ASSIGNMENT » Extract, verbatim, all lines starting at the one containing "According to r²SCAN, a" and ending with the final line of the listing, and no others.

DATASET SECTION »
== Segment start ==

First-principles data

According to r²SCAN, a 2D sheet of orthorhombic NbTe3 (Cmcm, orthorhombic) (1 layer) has a near-Fermi-level density of states (DOS, window half-width ≈ 0.2 eV) of 0.446 states/eV per atom.

According to r2SCAN+SOC, a (010)-oriented surface of monoclinic Zr2S3 (C2/m, monoclinic) (10.7 Å film) (remark: doubtful: it includes the strain energy of another functional's geometry) has an E_surf of 0.8 J m-2.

== Segment end ==

RESPONSE FOR THIS EXERCISE »
According to r²SCAN, a 2D sheet of orthorhombic NbTe3 (Cmcm, orthorhombic) (1 layer) has a near-Fermi-level density of states (DOS, window half-width ≈ 0.2 eV) of 0.446 states/eV per atom.

According to r2SCAN+SOC, a (010)-oriented surface of monoclinic Zr2S3 (C2/m, monoclinic) (10.7 Å film) (remark: doubtful: it includes the strain energy of another functional's geometry) has an E_surf of 0.8 J m-2.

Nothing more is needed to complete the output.